Within the records below is a range that opens at the line with "mean phonon-defect scattering rate (3 THz): 95" and closes at the line with "## wurtzite zinc". Return that range word for word, both ends included, and only that range.

▶ [DATA FOR ANALYSIS]:
━━━━━━━━━━━━━━━━━━━━━━━━━━━━━━

mean phonon-defect scattering rate (12 THz): 120 ns⁻¹

## zinc-blende aluminum antimonide, Cu_Al center, 1E20 defects/cc, defect charge -2, free-carrier scattering off
PBEsol (partly with r2SCAN force constants) + T-matrix and Boltzmann transport results
remark: the same calculation in r2SCAN missed its lab check on dopants that give free carriers; the defect's scattering is probably a little low
mean phonon-defect scattering rate (0.5 THz): 0.030 ns⁻¹
mean phonon-defect scattering rate (1 THz): 1.1 ns⁻¹
mean phonon-defect scattering rate (1.5 THz): 27 ns⁻¹
mean phonon-defect scattering rate (2 THz): 33 ns⁻¹
mean phonon-defect scattering rate (3 THz): 9.4 ns⁻¹

## wurtzite gallium nitride, Mo_Ga center, 1E20 defects/cc, defect charge +3, free-carrier scattering off
r2SCAN + T-matrix and Boltzmann transport results
remark: this method missed its lab check on dopants that give free carriers; the defect's scattering is probably a little low
mean phonon-defect scattering rate (1 THz): 0.065 ns⁻¹
mean phonon-defect scattering rate (1.5 THz): 0.35 ns⁻¹
mean phonon-defect scattering rate (2 THz): 1.2 ns⁻¹
mean phonon-defect scattering rate (3 THz): 7.3 ns⁻¹
mean phonon-defect scattering rate (4 THz): 40 ns⁻¹
mean phonon-defect scattering rate (6 THz): 83 ns⁻¹

## beta-Si3N4 (P63/m), Sb on Si's site, charge -1, Sb relaxed off the site, like an interstitial beside a vacancy, no free-carrier scattering, 1e20 defects/cm³
PBEsol (partly with r2SCAN force constants) + T-matrix and Boltzmann transport results
remark: the same calculation in r2SCAN missed its lab check on dopants that give free carriers; the defect's scattering is probably a little low; this method makes the pure crystal's conductivity far too high
mean phonon-defect scattering rate (2 THz): 5.1 ns⁻¹
mean phonon-defect scattering rate (3 THz): 200 ns⁻¹
mean phonon-defect scattering rate (4 THz): 130 ns⁻¹
mean phonon-defect scattering rate (6 THz): 150 ns⁻¹
mean phonon-defect scattering rate (8 THz): 190 ns⁻¹
mean phonon-defect scattering rate (12 THz): 150 ns⁻¹

## zinc-blende Ge0.5Si0.5 (F-43m), Pb_Ge center, ordered model, charge q = 0, n_def = 1×10²⁰ cm⁻³
r2SCAN + T-matrix and Boltzmann transport results
remark: this method missed its lab check; the real, disordered material conducts heat much less well
mean phonon-defect scattering rate (0.5 THz): 0.039 ns⁻¹
mean phonon-defect scattering rate (1 THz): 1.0 ns⁻¹
mean phonon-defect scattering rate (1.5 THz): 19 ns⁻¹
mean phonon-defect scattering rate (2 THz): 280 ns⁻¹
mean phonon-defect scattering rate (3 THz): 54 ns⁻¹
mean phonon-defect scattering rate (4 THz): 54 ns⁻¹

## zinc-blende indium arsenide, C_In center, 1E20 defects/cc, defect charge +1, free-carrier scattering off
HSE06 (partly with r2SCAN force constants) + T-matrix and Boltzmann transport results
remark: the same calculation in r2SCAN missed its lab check on dopants that give free carriers; the defect's scattering is probably a little low; from a small supercell, whose images affect the defect strongly
mean phonon-defect scattering rate (0.5 THz): 0.089 ns⁻¹
mean phonon-defect scattering rate (1 THz): 2.7 ns⁻¹
mean phonon-defect scattering rate (1.5 THz): 31 ns⁻¹
mean phonon-defect scattering rate (2 THz): 67 ns⁻¹

## bixbyite indium oxide, Se_O center, with 1 × 10²⁰ cm⁻³ of charge-neutral defects
r2SCAN + T-matrix and Boltzmann transport results
remark: this method missed its lab check
mean phonon-defect scattering rate (0.5 THz): 0.048 ns⁻¹
mean phonon-defect scattering rate (1 THz): 0.87 ns⁻¹
mean phonon-defect scattering rate (1.5 THz): 7.9 ns⁻¹
mean phonon-defect scattering rate (2 THz): 68 ns⁻¹
mean phonon-defect scattering rate (3 THz): 95 ns⁻¹
mean phonon-defect scattering rate (4 THz): 85 ns⁻¹

## monoclinic zirconia (P21/c), F_O center, O_3c site, defect charge +1, N_def = 1×10²⁰ cm⁻³, scattering by carriers omitted
PBEsol (partly with r2SCAN force constants) + T-matrix and Boltzmann transport results
remark: the same calculation in r2SCAN missed its lab check on dopants that give free carriers; the defect's scattering is probably a little low; the host's anharmonic force constants fit less well than usual
mean phonon-defect scattering rate (1.5 THz): 0.20 ns⁻¹
mean phonon-defect scattering rate (2 THz): 0.62 ns⁻¹
mean phonon-defect scattering rate (3 THz): 5.0 ns⁻¹
mean phonon-defect scattering rate (4 THz): 23 ns⁻¹
mean phonon-defect scattering rate (6 THz): 46 ns⁻¹
mean phonon-defect scattering rate (8 THz): 45 ns⁻¹

## wurtzite zinc oxide, Cu_i center, 1E20 defects/cc, defect charge +1, free-carrier scattering off
PBEsol (partly with r2SCAN force constants) + T-matrix and Boltzmann transport results
remark: the same calculation in r2SCAN missed its lab check on dopants that give free carriers; the defect's scattering is probably a little low; the longest shear waves are probably too slow
mean phonon-defect scattering rate (0.5 THz): 0.050 ns⁻¹
mean phonon-defect scattering rate (1 THz): 1.1 ns⁻¹

## c-boron nitride, Cl_N center, 1E20 defects/cc, defect charge +2, free-carrier scattering off
HSE06 (partly with r2SCAN force constants) + T-matrix and Boltzmann transport results
remark: the same calculation in r2SCAN missed its lab check on dopants that give free carriers; the defect's scattering is probably a little low; from a small supercell, whose images affect the defect strongly
mean phonon-defect scattering rate (3 THz): 0.10 ns⁻¹
mean phonon-defect scattering rate (4 THz): 0.35 ns⁻¹
mean phonon-defect scattering rate (6 THz): 2.3 ns⁻¹
mean phonon-defect scattering rate (8 THz): 12 ns⁻¹
mean phonon-defect scattering rate (12 THz): 220 ns⁻¹
mean phonon-defect scattering rate (16 THz): 110 ns⁻¹

## diamond (carbon), Re_C center, 1E20 defects/cc, defect charge -1, free-carrier scattering off
r2SCAN + T-matrix and Boltzmann transport results
remark: this method missed its lab check on dopants that give free carriers
mean phonon-defect scattering rate (4 THz): 71 ns⁻¹
mean phonon-defect scattering rate (6 THz): 290 ns⁻¹
mean phonon-defect scattering rate (8 THz): 65 ns⁻¹
mean phonon-defect scattering rate (12 THz): 56 ns⁻¹
mean phonon-defect scattering rate (16 THz): 120 ns⁻¹
mean phonon-defect scattering rate (24 THz): 120 ns⁻¹

## rutile germanium dioxide (P42/mnm), As_Ge center, 1E20 defects/cc, defect charge +1, free-carrier scattering off
HSE06 (partly with r2SCAN force constants) + T-matrix and Boltzmann transport results
remark: the same calculation in r2SCAN missed its lab check on dopants that give free carriers; the defect's scattering is probably a little low; the change in the bonds probably reaches beyond the atoms calculated
mean phonon-defect scattering rate (1.5 THz): 0.036 ns⁻¹
mean phonon-defect scattering rate (2 THz): 0.12 ns⁻¹
mean phonon-defect scattering rate (3 THz): 0.79 ns⁻¹
mean phonon-defect scattering rate (4 THz): 3.6 ns⁻¹
mean phonon-defect scattering rate (6 THz): 19 ns⁻¹
mean phonon-defect scattering rate (8 THz): 25 ns⁻¹

## wurtzite BeO (P63mc), Si on Be's site, neutral, 1e20 defects/cm³
r2SCAN + T-matrix and Boltzmann transport results
remark: this method missed its lab check
mean phonon-defect scattering rate (3 THz): 170 ns⁻¹
mean phonon-defect scattering rate (4 THz): 58 ns⁻¹
mean phonon-defect scattering rate (6 THz): 210 ns⁻¹
mean phonon-defect scattering rate (8 THz): 170 ns⁻¹
mean phonon-defect scattering rate (12 THz): 140 ns⁻¹
mean phonon-defect scattering rate (16 THz): 150 ns⁻¹

## wurtzite InN (P63mc), Ge on In's site, charge +1, no free-carrier scattering, 1e20 defects/cm³
HSE06 (partly with r2SCAN force constants) + T-matrix and Boltzmann transport results
remark: the same calculation in r2SCAN missed its lab check on dopants that give free carriers; the defect's scattering is probably a little low
mean phonon-defect scattering rate (0.5 THz): 0.0094 ns⁻¹
mean phonon-defect scattering rate (1 THz): 0.15 ns⁻¹
mean phonon-defect scattering rate (1.5 THz): 0.80 ns⁻¹
mean phonon-defect scattering rate (2 THz): 2.7 ns⁻¹
mean phonon-defect scattering rate (3 THz): 25 ns⁻¹
mean phonon-defect scattering rate (4 THz): 50 ns⁻¹

## cubic BAs (F-43m), Cr on B's site, neutral, 3 unpaired electrons, 1e20 defects/cm³
r2SCAN + T-matrix and Boltzmann transport results
remark: this method missed its lab check; leaves out scattering by the defect's spin or reorientation; rough, as an atom is too loosely held to be harmonic
mean phonon-defect scattering rate (1.5 THz): 48 ns⁻¹
mean phonon-defect scattering rate (2 THz): 30 ns⁻¹
mean phonon-defect scattering rate (3 THz): 60 ns⁻¹
mean phonon-defect scattering rate (4 THz): 150 ns⁻¹
mean phonon-defect scattering rate (6 THz): 88 ns⁻¹
mean phonon-defect scattering rate (8 THz): 76 ns⁻¹

## B3 aluminum arsenide, Sb_As center, with 1 × 10²⁰ cm⁻³ of charge-neutral defects
r2SCAN + T-matrix and Boltzmann transport results
remark: this method missed its lab check
mean phonon-defect scattering rate (0.5 THz): 0.0075 ns⁻¹
mean phonon-defect scattering rate (1 THz): 0.16 ns⁻¹
mean phonon-defect scattering rate (1.5 THz): 1.4 ns⁻¹
mean phonon-defect scattering rate (2 THz): 13 ns⁻¹
mean phonon-defect scattering rate (3 THz): 50 ns⁻¹
mean phonon-defect scattering rate (4 THz): 33 ns⁻¹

━━━━━━━━━━━━━━━━━━━━━━━━━━━━━━

▶ [ANSWER SPACE]:
mean phonon-defect scattering rate (3 THz): 95 ns⁻¹
mean phonon-defect scattering rate (4 THz): 85 ns⁻¹

## monoclinic zirconia (P21/c), F_O center, O_3c site, defect charge +1, N_def = 1×10²⁰ cm⁻³, scattering by carriers omitted
PBEsol (partly with r2SCAN force constants) + T-matrix and Boltzmann transport results
remark: the same calculation in r2SCAN missed its lab check on dopants that give free carriers; the defect's scattering is probably a little low; the host's anharmonic force constants fit less well than usual
mean phonon-defect scattering rate (1.5 THz): 0.20 ns⁻¹
mean phonon-defect scattering rate (2 THz): 0.62 ns⁻¹
mean phonon-defect scattering rate (3 THz): 5.0 ns⁻¹
mean phonon-defect scattering rate (4 THz): 23 ns⁻¹
mean phonon-defect scattering rate (6 THz): 46 ns⁻¹
mean phonon-defect scattering rate (8 THz): 45 ns⁻¹

## wurtzite zinc oxide, Cu_i center, 1E20 defects/cc, defect charge +1, free-carrier scattering off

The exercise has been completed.